* **Work item**: The answer must be every line from the listing that holds the string "then".

* **Supplied material**:
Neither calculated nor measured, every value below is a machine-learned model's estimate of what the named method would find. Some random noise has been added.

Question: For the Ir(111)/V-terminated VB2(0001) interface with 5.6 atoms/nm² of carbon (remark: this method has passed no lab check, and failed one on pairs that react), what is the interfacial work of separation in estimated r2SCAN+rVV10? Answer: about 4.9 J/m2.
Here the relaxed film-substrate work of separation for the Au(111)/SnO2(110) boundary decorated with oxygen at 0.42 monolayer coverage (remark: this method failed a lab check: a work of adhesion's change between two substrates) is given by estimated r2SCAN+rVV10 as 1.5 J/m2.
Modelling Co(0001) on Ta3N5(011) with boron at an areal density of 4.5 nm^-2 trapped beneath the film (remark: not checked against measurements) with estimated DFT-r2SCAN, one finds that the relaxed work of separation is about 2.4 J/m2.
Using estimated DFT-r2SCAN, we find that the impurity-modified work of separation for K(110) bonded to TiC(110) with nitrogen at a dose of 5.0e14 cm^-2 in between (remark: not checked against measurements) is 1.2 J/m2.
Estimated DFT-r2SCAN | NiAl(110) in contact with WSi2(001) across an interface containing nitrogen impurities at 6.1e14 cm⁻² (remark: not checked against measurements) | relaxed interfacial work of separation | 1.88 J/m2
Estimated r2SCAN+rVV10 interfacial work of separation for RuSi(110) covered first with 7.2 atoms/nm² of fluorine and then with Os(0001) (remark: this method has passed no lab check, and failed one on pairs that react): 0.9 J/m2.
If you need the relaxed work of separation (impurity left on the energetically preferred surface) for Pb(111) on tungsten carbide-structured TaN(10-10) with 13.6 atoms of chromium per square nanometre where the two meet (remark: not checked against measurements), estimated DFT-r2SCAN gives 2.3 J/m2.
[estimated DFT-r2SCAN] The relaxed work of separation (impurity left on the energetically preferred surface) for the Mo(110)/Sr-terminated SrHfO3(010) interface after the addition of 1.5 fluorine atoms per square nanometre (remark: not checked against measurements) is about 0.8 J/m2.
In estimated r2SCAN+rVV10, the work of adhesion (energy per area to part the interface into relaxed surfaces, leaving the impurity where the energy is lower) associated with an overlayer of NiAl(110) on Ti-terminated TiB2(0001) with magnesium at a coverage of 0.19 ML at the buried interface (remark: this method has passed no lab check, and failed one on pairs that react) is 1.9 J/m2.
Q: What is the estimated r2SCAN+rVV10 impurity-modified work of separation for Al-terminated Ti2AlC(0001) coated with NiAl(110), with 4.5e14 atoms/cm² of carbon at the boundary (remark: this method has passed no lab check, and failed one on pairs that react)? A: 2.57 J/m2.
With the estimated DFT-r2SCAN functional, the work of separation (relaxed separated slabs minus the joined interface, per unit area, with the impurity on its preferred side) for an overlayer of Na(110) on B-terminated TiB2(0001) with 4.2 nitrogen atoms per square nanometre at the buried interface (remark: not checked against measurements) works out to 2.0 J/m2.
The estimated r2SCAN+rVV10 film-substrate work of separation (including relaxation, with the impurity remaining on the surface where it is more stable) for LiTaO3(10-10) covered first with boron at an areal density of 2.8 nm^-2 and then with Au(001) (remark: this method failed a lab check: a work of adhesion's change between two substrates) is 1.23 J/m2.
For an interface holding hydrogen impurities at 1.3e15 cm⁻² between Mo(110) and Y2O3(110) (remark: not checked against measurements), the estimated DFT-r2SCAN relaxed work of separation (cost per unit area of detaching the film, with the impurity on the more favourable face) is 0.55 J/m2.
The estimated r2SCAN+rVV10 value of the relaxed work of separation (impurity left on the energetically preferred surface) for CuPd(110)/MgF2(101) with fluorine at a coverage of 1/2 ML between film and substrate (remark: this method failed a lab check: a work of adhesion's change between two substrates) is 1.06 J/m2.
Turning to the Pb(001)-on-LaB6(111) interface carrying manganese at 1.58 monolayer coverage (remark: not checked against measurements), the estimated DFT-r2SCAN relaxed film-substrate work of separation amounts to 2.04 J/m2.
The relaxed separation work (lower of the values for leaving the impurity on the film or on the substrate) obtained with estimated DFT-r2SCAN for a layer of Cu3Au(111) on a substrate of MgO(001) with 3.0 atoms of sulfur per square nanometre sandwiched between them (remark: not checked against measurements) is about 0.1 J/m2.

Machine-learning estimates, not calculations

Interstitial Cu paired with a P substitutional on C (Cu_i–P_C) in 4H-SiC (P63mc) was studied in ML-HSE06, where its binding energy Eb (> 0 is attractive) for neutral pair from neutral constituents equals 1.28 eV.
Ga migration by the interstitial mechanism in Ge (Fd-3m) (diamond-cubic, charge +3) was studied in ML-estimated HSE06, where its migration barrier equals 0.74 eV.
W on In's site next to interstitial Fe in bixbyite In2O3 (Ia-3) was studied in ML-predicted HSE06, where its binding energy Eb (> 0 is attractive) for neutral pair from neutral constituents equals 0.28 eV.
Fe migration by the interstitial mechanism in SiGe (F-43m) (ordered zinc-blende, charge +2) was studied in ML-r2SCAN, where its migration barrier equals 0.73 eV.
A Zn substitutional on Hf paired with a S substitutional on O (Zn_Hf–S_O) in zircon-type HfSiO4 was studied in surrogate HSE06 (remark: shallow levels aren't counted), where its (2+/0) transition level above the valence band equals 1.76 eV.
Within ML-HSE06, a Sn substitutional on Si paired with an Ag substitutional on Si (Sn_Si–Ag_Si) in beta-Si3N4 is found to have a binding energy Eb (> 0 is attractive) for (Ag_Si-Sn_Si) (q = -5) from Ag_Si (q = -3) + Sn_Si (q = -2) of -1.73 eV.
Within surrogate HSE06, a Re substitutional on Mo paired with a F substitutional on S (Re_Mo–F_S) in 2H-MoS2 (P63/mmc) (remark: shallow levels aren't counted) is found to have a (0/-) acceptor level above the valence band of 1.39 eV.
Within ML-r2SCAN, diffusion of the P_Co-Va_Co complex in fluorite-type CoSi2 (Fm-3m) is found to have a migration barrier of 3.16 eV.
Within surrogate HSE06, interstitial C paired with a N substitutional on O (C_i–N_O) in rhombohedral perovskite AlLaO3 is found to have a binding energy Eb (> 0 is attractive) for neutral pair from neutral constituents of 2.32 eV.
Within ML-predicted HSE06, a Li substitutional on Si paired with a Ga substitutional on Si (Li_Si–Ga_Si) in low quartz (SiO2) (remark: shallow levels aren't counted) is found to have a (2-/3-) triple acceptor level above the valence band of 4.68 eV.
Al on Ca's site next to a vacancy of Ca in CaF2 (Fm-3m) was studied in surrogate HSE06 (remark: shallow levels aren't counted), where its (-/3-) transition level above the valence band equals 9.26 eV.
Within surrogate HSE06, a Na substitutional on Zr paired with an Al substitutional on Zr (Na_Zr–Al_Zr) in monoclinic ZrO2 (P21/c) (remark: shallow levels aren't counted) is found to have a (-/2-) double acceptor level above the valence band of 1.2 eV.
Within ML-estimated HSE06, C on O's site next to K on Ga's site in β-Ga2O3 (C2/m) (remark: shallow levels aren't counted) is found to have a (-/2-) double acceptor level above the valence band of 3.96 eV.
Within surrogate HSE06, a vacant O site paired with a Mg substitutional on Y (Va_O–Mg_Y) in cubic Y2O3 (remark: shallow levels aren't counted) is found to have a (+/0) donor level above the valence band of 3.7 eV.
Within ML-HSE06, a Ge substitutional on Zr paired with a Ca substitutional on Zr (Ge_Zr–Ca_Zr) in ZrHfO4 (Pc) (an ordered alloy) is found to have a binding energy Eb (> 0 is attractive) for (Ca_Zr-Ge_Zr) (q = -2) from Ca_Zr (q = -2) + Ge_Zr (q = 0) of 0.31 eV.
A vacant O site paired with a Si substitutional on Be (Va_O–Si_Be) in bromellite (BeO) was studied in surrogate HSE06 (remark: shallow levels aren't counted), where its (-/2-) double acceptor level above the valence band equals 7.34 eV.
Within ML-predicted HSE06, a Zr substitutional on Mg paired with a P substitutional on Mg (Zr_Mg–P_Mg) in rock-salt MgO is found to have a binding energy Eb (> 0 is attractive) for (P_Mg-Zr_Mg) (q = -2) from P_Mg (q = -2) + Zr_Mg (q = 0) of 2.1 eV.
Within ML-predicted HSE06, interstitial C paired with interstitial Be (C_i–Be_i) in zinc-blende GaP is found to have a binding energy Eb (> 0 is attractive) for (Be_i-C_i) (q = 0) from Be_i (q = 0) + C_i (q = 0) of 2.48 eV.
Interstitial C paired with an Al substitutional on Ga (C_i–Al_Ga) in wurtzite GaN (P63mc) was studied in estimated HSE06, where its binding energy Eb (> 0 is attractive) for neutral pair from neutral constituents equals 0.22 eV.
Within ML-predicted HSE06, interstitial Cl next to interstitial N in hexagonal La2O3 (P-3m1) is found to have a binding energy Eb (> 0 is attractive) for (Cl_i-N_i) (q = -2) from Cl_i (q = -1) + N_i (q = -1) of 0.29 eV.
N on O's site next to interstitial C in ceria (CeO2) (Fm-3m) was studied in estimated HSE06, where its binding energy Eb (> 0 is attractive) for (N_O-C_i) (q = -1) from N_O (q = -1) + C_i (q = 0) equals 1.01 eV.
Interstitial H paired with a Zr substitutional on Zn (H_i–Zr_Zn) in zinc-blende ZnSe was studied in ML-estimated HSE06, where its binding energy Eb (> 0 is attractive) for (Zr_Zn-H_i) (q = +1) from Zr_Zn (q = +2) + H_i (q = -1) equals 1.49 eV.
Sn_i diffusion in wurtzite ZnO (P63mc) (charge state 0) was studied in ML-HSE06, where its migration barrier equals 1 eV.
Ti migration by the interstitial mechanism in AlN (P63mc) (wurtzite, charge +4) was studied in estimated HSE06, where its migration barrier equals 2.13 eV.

* **Task solution**:
Estimated r2SCAN+rVV10 interfacial work of separation for RuSi(110) covered first with 7.2 atoms/nm² of fluorine and then with Os(0001) (remark: this method has passed no lab check, and failed one on pairs that react): 0.9 J/m2.
The estimated r2SCAN+rVV10 film-substrate work of separation (including relaxation, with the impurity remaining on the surface where it is more stable) for LiTaO3(10-10) covered first with boron at an areal density of 2.8 nm^-2 and then with Au(001) (remark: this method failed a lab check: a work of adhesion's change between two substrates) is 1.23 J/m2.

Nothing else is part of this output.